- What you are asked to do: Every line with the string "that" should be copied from the data.

+++ Data provided +++

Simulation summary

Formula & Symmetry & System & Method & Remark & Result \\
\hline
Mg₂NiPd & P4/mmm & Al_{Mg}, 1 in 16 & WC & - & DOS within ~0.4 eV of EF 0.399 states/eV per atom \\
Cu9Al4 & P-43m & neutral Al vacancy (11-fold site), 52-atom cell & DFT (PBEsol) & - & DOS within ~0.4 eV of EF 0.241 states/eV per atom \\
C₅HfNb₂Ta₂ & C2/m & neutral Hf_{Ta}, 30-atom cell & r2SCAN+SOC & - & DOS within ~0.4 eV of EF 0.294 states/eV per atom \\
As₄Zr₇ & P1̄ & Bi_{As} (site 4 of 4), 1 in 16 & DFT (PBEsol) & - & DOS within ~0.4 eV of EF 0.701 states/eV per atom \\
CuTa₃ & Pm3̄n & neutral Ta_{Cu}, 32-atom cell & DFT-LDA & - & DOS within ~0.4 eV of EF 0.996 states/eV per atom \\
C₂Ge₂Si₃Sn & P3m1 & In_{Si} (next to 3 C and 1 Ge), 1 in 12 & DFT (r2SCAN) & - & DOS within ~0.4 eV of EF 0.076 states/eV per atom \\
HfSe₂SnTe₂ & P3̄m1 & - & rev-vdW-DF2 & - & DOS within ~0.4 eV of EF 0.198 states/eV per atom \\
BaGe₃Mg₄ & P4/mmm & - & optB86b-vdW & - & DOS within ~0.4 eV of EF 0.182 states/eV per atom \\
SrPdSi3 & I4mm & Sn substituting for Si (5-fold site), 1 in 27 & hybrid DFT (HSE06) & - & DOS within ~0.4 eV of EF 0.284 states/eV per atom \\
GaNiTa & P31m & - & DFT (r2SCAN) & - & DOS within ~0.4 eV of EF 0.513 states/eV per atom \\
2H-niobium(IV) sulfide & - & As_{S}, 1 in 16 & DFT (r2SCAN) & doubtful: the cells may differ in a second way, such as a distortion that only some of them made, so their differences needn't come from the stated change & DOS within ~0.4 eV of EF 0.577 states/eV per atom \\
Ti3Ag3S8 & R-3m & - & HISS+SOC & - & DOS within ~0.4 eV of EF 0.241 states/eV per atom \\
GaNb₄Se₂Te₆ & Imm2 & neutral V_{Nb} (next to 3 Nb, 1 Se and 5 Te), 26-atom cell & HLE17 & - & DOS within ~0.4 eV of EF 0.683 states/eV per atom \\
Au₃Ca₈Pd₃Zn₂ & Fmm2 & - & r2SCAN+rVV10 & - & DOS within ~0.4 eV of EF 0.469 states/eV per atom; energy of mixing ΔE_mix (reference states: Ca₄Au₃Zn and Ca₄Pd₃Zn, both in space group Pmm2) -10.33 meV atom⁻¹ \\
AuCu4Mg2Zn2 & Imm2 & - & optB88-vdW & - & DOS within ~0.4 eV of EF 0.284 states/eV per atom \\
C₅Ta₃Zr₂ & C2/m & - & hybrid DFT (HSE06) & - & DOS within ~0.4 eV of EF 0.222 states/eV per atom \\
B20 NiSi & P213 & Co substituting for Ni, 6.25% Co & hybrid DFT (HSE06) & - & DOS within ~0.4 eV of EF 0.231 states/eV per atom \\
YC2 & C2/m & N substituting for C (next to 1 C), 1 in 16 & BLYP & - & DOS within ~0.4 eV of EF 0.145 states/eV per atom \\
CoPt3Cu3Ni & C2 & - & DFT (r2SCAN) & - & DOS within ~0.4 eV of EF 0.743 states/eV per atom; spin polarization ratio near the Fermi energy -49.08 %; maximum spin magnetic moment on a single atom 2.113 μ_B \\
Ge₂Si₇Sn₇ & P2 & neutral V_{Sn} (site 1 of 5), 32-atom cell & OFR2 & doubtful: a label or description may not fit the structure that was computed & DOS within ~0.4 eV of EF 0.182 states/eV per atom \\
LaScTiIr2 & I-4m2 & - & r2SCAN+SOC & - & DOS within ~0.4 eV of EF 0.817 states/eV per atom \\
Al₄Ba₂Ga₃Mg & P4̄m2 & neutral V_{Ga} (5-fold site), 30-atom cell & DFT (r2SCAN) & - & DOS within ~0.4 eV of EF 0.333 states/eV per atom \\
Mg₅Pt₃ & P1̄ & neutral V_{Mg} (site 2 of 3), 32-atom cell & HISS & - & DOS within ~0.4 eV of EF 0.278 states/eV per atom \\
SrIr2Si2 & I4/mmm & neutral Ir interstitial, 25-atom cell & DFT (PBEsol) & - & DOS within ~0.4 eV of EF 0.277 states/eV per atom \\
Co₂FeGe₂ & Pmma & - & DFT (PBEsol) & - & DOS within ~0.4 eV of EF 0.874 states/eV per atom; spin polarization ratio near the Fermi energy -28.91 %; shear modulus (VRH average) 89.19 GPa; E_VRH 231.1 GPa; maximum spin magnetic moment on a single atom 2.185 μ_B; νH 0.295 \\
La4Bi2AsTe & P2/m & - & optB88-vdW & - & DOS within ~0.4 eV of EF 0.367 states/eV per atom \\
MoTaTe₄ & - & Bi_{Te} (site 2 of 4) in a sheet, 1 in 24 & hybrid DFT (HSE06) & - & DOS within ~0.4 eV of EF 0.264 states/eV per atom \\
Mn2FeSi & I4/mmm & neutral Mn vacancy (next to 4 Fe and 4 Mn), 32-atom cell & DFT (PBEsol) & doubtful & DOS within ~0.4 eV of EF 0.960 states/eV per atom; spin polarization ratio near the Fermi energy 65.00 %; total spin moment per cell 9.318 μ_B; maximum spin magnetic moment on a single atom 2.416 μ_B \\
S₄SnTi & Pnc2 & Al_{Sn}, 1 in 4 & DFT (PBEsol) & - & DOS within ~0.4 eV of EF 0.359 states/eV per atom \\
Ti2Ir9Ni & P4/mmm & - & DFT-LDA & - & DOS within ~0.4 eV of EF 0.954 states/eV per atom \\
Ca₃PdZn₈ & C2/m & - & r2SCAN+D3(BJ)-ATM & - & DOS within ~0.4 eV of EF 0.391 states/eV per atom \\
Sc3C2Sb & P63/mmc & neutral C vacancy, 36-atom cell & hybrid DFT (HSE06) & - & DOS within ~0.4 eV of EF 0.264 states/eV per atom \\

+++

- Answer to this task:
2H-niobium(IV) sulfide & - & As_{S}, 1 in 16 & DFT (r2SCAN) & doubtful: the cells may differ in a second way, such as a distortion that only some of them made, so their differences needn't come from the stated change & DOS within ~0.4 eV of EF 0.577 states/eV per atom \\
Ge₂Si₇Sn₇ & P2 & neutral V_{Sn} (site 1 of 5), 32-atom cell & OFR2 & doubtful: a label or description may not fit the structure that was computed & DOS within ~0.4 eV of EF 0.182 states/eV per atom \\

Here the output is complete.